> **About this task**
Begin at the line with "Q: What does r2SCAN give for the (111)" and return each line through the final one of the listing below, exactly as written.

> **Source records**
First-principles data

Q: What does r2SCAN give for the (110) face of CaCuGe3 (Pm-3n) (differently terminated) (remark: perhaps lowered by a distortion)?
A: The surface energy σ is 0.48 J/m^2.

Q: What does r2SCAN give for the (111) surface of TaMnCu6 (Fm-3m)?
A: The surface energy σ is 1.49 J/m^2.

Q: What does r2SCAN give for the (010) face of MnPtB (Cmcm)?
A: The surface energy σ is 1.92 J/m^2.

Q: What does r2SCAN+U give for the (21-1) face of Li4MoO5 (P-1)?
A: The surface energy σ is 0.67 J/m^2.

Task: estimate the r2SCAN result for the (201) face of Ti2Pd5 (C2/c).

> **Solution to the exercise**
Q: What does r2SCAN give for the (111) surface of TaMnCu6 (Fm-3m)?
A: The surface energy σ is 1.49 J/m^2.

Q: What does r2SCAN give for the (010) face of MnPtB (Cmcm)?
A: The surface energy σ is 1.92 J/m^2.

Q: What does r2SCAN+U give for the (21-1) face of Li4MoO5 (P-1)?
A: The surface energy σ is 0.67 J/m^2.

Task: estimate the r2SCAN result for the (201) face of Ti2Pd5 (C2/c).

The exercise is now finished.